• [What is being asked]:
A verbatim copy of the whole listing is what is needed.

• [Records supplied]:
------------------------------------
Approximate values from a learned model for real and hypothetical materials

With ML-r2SCAN on a learned potential's paths, we obtain for lithium vacancy hopping in RbLiZnO2 (#119) (ion charge: 3, path: the easiest) a diffusion energy barrier of 0.97 eV. With ML-DFT (r2SCAN), we obtain for neutral v_Lu in Lu6AlSi (#12) (Lu-rich) a formation energy E_f of 1.49 eV. Calculations on neutral v_N in MgBeGe2N4 (#82) (N-rich) with ML-DFT (r2SCAN) yield a formation energy E_f of 3.28 eV. With ML-DFT (r2SCAN), we obtain for a crystalline Mo3WN4 electrode on SiO2 (remark: a learned potential made the glass; this method failed a lab check) a Φm,eff of 4.17 eV. Calculations on YHf7O12 (#29) with ML-DFT (r2SCAN) yield an estimated Eg of 0.03 eV. With ML-r2SCAN+rVV10, we obtain for neutral v_S in PtSiS3 (#12) (S-rich) a formation energy E_f of 2.55 eV. Calculations on Ga_Sn in Zn2SnO4 (#65) with ML-hybrid DFT (HSE06) (remark: further charges may be stable) yield a charge-state transition level (0/−1) referenced to the VBM of 0.63 eV. With an ML model of a learned potential, we obtain for non-crystalline GeSiTeSe (atomic ratio Ge:Si:Te:Se = 18:9:29:44) a mass per unit volume of 4.28 g/cm³. With ML-DFT (r2SCAN), we obtain for Co3Ni9Ge5 (#60) a plasma energy ħω_p of 2.15 eV. Calculations on SrO(100) [Fm-3m] on top of RbErS2(10-14) [R-3m] with ML-r2SCAN+rVV10 with HSE06 band edges (remark: 4f levels left out) yield a VBO (SrO relative to RbErS2) of -1.05 eV. Calculations on two-layer CaPTe3 with ML-r2SCAN+rVV10 (remark: this method failed a lab check) yield a work of separation of 0.250 J m⁻². Calculations on Rb2VAgPo3Se (#70) with ML-r2SCAN+rVV10 (remark: without LO-TO splitting) yield a maximum zone-center phonon frequency (no LO-TO splitting) of 313 cm-1. Calculations on the (111) surface plane of Pd15PtSn4 (#123) with ML-DFT (r2SCAN) yield a surface energy per unit area of 1.50 J m⁻². Calculations on Mo(110) on BeAl2O4(100) (olivine structure) with ML-r2SCAN+rVV10 (remark: this method failed a lab check) yield a work of separation of 1.90 J m⁻². Calculations on silver containing dissolved antimony at 900 kelvin with ML-DFT (r2SCAN) yield a segregation free energy at grain boundaries (ΔF_seg) of -0.15 eV. Calculations on Ba2ZnBiP (#11) with ML-hybrid DFT (HSE06) yield an estimated Eg of 0.75 eV.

Output of a DFT surrogate for real and hypothetical materials (not first-principles results).

Crystal & Symmetry & Case & Method & Phonon frequency at which cumulative κ_lat reaches 90% of the total [cm^-1] \\
\hline
neodymium scandium oxide & R3c & evaluated at temperature T = 300 K & ML-r²SCAN+U & 233 \\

| compound | space group | method | result |
|---|---|---|---|
| Pt$_6$Mo$_{12}$Cu$_4$Ta$_{15}$ | P2$_1$/m, monoclinic | ML-r2SCAN | E$_{form}$ -0.32 eV atom⁻¹ |
| LiHf2S4 | Fd-3m | ML-r2SCAN | bulk elastic modulus 68 GPa |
------------------------------------
• [Output]:
Approximate values from a learned model for real and hypothetical materials

With ML-r2SCAN on a learned potential's paths, we obtain for lithium vacancy hopping in RbLiZnO2 (#119) (ion charge: 3, path: the easiest) a diffusion energy barrier of 0.97 eV. With ML-DFT (r2SCAN), we obtain for neutral v_Lu in Lu6AlSi (#12) (Lu-rich) a formation energy E_f of 1.49 eV. Calculations on neutral v_N in MgBeGe2N4 (#82) (N-rich) with ML-DFT (r2SCAN) yield a formation energy E_f of 3.28 eV. With ML-DFT (r2SCAN), we obtain for a crystalline Mo3WN4 electrode on SiO2 (remark: a learned potential made the glass; this method failed a lab check) a Φm,eff of 4.17 eV. Calculations on YHf7O12 (#29) with ML-DFT (r2SCAN) yield an estimated Eg of 0.03 eV. With ML-r2SCAN+rVV10, we obtain for neutral v_S in PtSiS3 (#12) (S-rich) a formation energy E_f of 2.55 eV. Calculations on Ga_Sn in Zn2SnO4 (#65) with ML-hybrid DFT (HSE06) (remark: further charges may be stable) yield a charge-state transition level (0/−1) referenced to the VBM of 0.63 eV. With an ML model of a learned potential, we obtain for non-crystalline GeSiTeSe (atomic ratio Ge:Si:Te:Se = 18:9:29:44) a mass per unit volume of 4.28 g/cm³. With ML-DFT (r2SCAN), we obtain for Co3Ni9Ge5 (#60) a plasma energy ħω_p of 2.15 eV. Calculations on SrO(100) [Fm-3m] on top of RbErS2(10-14) [R-3m] with ML-r2SCAN+rVV10 with HSE06 band edges (remark: 4f levels left out) yield a VBO (SrO relative to RbErS2) of -1.05 eV. Calculations on two-layer CaPTe3 with ML-r2SCAN+rVV10 (remark: this method failed a lab check) yield a work of separation of 0.250 J m⁻². Calculations on Rb2VAgPo3Se (#70) with ML-r2SCAN+rVV10 (remark: without LO-TO splitting) yield a maximum zone-center phonon frequency (no LO-TO splitting) of 313 cm-1. Calculations on the (111) surface plane of Pd15PtSn4 (#123) with ML-DFT (r2SCAN) yield a surface energy per unit area of 1.50 J m⁻². Calculations on Mo(110) on BeAl2O4(100) (olivine structure) with ML-r2SCAN+rVV10 (remark: this method failed a lab check) yield a work of separation of 1.90 J m⁻². Calculations on silver containing dissolved antimony at 900 kelvin with ML-DFT (r2SCAN) yield a segregation free energy at grain boundaries (ΔF_seg) of -0.15 eV. Calculations on Ba2ZnBiP (#11) with ML-hybrid DFT (HSE06) yield an estimated Eg of 0.75 eV.

Output of a DFT surrogate for real and hypothetical materials (not first-principles results).

Crystal & Symmetry & Case & Method & Phonon frequency at which cumulative κ_lat reaches 90% of the total [cm^-1] \\
\hline
neodymium scandium oxide & R3c & evaluated at temperature T = 300 K & ML-r²SCAN+U & 233 \\

| compound | space group | method | result |
|---|---|---|---|
| Pt$_6$Mo$_{12}$Cu$_4$Ta$_{15}$ | P2$_1$/m, monoclinic | ML-r2SCAN | E$_{form}$ -0.32 eV atom⁻¹ |
| LiHf2S4 | Fd-3m | ML-r2SCAN | bulk elastic modulus 68 GPa |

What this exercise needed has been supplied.